*Required action:*
Word for word, transcribe the data below from the line with "According to LDA, tellurium" to the line with "SrGeS2 (P21/m), compare: mixture", keeping both of those lines.

▼

Simulation summary

Calculations on LiHfIrSn (space group F-43m) with HSE06 hybrid DFT yield a calculated direct gap E$_g$^dir of 2.88 eV. Calculations on NaLi(N$_3$)$_2$ (space group No. 2) with r2SCAN meta-GGA yield a calculated direct gap E$_g$^dir of 4.61 eV. Calculations on rhombohedral barium bismuthate with HSE06 hybrid DFT yield a calculated direct gap E$_g$^dir of 1.82 eV. Calculations on CaCu2S2 (space group R3m) with HSE06 hybrid DFT yield a calculated direct gap E$_g$^dir of 2.67 eV, a theoretical density of 3.56 g/cc and a formation energy ΔE$_{cp}$ relative to the most competing phases of 116 meV atom⁻¹.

According to GGA-PBEsol, Cu2AgScF8 in I-4, No. 82 has a magnetic moment of 0.17 μB/atom.

At the rVV10 level, C5H4N2O3Se2 in P-1 shows a volume of 11.7 Å³ per atom.

At the rVV10 level, C6H4BrNO2 in P1 (at 2 GPa) shows a volume of 10.4 Å³ per atom.

At the HISS level, CaBaO2 in P4/mmm, No. 123 shows a theoretical E_g of 4.14 eV.

At the HSE06 level, Cs3SbF6 in R3, No. 146 (lattice parameters set to Rb3SbF6 values) shows a CBM effective mass of 1.19 m_0.

According to N12, Cr6FeCoB4 in Amm2 has an electronic density of states near the Fermi level (within about 0.4 eV) of 0.813 states/eV per atom.

At the LDA level, indium monosulfide (InS) in Fm-3m, No. 225 (under 1.5 GPa) shows an electronic density of states near the Fermi level (within about 0.2 eV) of 0.490 states/eV per atom and an average v_F of 7.891 10⁵ m/s.

According to LDA, tellurium (Te) in P41, No. 76 has a bulk modulus B of 24 GPa. When Te (hexagonal, P3121) is measured, the bulk modulus is 23.02 GPa.

According to SCAN, VPtS4 in P-3m1 has a largest single-site spin moment (m_max) of 1.303 μB.

According to r²SCAN, MoTiNb2 in P4/mmm, No. 123 (uniaxially strained by +1% along [001]) has a volume of 17.2 Å³ per atom.

According to LDA, Zr3Sr2O8 in C2/m, No. 12 (under 8 GPa) has a CBM effective mass of 1.18 m_0.

According to SevenNet-l3i5 (machine-learned potential), Ni4Hf8As3P in Cm, No. 8 (+1.5% (001) biaxial strain) has a volume of 17.2 Å³ per atom.

At the r²SCAN level, MgPb3Se2Te2 in R3m (-3% biaxial strain in the (10-10) plane) shows a CBM effective mass of 0.24 m_0.

At the TM level, Ga2ZnTi in P4/mmm, No. 123 shows a theoretical E_g of 0.00 eV.

At the r²SCAN level, AlIn7Sb8 in Pmm2, No. 25 (uniaxially strained by -3% along [001]) shows a theoretical E_g of 0.00 eV.

At the GGA-PBEsol level, Ru5Co3PtNi in P4mm (on the lattice of Fe5Co3PtNi) (remark: doubtful) shows an electronic density of states near the Fermi level (within about 0.2 eV) of 1.242 states/eV per atom and a spin polarization around the Fermi energy of -15.17 %.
K2MoGe2 (R-3) / r2SCAN / theoretical band gap 0.00 eV
Lu1 Se2 Tl1 (R-3m, No. 166) / r²SCAN+rVV10 / hole mass in the heaviest direction 0.48 mₑ / holes' distance to the next band at their edge 1.05 eV / electrons' least distance to the next band, among the states near their edge 0.25 eV / holes' least distance to the next band, among the states near their edge 0.95 eV / distance from the electrons' edge to the other spin's 0.00 eV / distance from the holes' edge to the other spin's 0.00 eV
C3 Ca3 S1 (P21/m, No. 11), spin polarization neglected / r2SCAN / volume 18.3 Å³/atom
S4 Sc1 Ta1 (P2/m, No. 10) / optB86b-vdW / formation energy -1.41 eV/atom
Ra8HfSn3O16 (I4/mmm), no spin / r2SCAN / formation energy -2.70 eV/atom
SrGeS2 (P21/m), compare: mixture / LDA / volume in LDA 27.63 Å³ per atom / formation energy in LDA -1.242 eV per atom
Nb1 Rb1 S2 (R3m, No. 160) / r2SCAN / volume 21.2 Å³/atom
cubic antiperovskite Na3HSe / r2SCAN / density 2.72 g/cm³ / energy above competing phases 24 meV/atom / cohesive energy 2.47 eV/atom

▲

*The answer:*
According to LDA, tellurium (Te) in P41, No. 76 has a bulk modulus B of 24 GPa. When Te (hexagonal, P3121) is measured, the bulk modulus is 23.02 GPa.

According to SCAN, VPtS4 in P-3m1 has a largest single-site spin moment (m_max) of 1.303 μB.

According to r²SCAN, MoTiNb2 in P4/mmm, No. 123 (uniaxially strained by +1% along [001]) has a volume of 17.2 Å³ per atom.

According to LDA, Zr3Sr2O8 in C2/m, No. 12 (under 8 GPa) has a CBM effective mass of 1.18 m_0.

According to SevenNet-l3i5 (machine-learned potential), Ni4Hf8As3P in Cm, No. 8 (+1.5% (001) biaxial strain) has a volume of 17.2 Å³ per atom.

At the r²SCAN level, MgPb3Se2Te2 in R3m (-3% biaxial strain in the (10-10) plane) shows a CBM effective mass of 0.24 m_0.

At the TM level, Ga2ZnTi in P4/mmm, No. 123 shows a theoretical E_g of 0.00 eV.

At the r²SCAN level, AlIn7Sb8 in Pmm2, No. 25 (uniaxially strained by -3% along [001]) shows a theoretical E_g of 0.00 eV.

At the GGA-PBEsol level, Ru5Co3PtNi in P4mm (on the lattice of Fe5Co3PtNi) (remark: doubtful) shows an electronic density of states near the Fermi level (within about 0.2 eV) of 1.242 states/eV per atom and a spin polarization around the Fermi energy of -15.17 %.
K2MoGe2 (R-3) / r2SCAN / theoretical band gap 0.00 eV
Lu1 Se2 Tl1 (R-3m, No. 166) / r²SCAN+rVV10 / hole mass in the heaviest direction 0.48 mₑ / holes' distance to the next band at their edge 1.05 eV / electrons' least distance to the next band, among the states near their edge 0.25 eV / holes' least distance to the next band, among the states near their edge 0.95 eV / distance from the electrons' edge to the other spin's 0.00 eV / distance from the holes' edge to the other spin's 0.00 eV
C3 Ca3 S1 (P21/m, No. 11), spin polarization neglected / r2SCAN / volume 18.3 Å³/atom
S4 Sc1 Ta1 (P2/m, No. 10) / optB86b-vdW / formation energy -1.41 eV/atom
Ra8HfSn3O16 (I4/mmm), no spin / r2SCAN / formation energy -2.70 eV/atom
SrGeS2 (P21/m), compare: mixture / LDA / volume in LDA 27.63 Å³ per atom / formation energy in LDA -1.242 eV per atom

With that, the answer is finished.